◆ **TASK DIRECTIONS**:
Look through the material and copy each line holding "band".

◆ **DATA EXCERPTS**:
Formula; Space group; Case; Method; Ionization energy [eV]
monoclinic Na2O2·8H2O(11-2); C2/c; from the bulk band edges; ML-r2SCAN; 5.4
monoclinic MgNiO3(31-2); C2/m; from the bulk band edges; ML-r2SCAN; 6.5
orthorhombic O3SrTi(010); C2221; from the bulk band edges; ML-HSE06; 6.1
Ca3PN; C2/m; (10-1) surface, from the bulk band edges; ML-r2SCAN+rVV10; 2.9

◆ **REPLY TO THE EXERCISE**:
monoclinic Na2O2·8H2O(11-2); C2/c; from the bulk band edges; ML-r2SCAN; 5.4
monoclinic MgNiO3(31-2); C2/m; from the bulk band edges; ML-r2SCAN; 6.5
orthorhombic O3SrTi(010); C2221; from the bulk band edges; ML-HSE06; 6.1
Ca3PN; C2/m; (10-1) surface, from the bulk band edges; ML-r2SCAN+rVV10; 2.9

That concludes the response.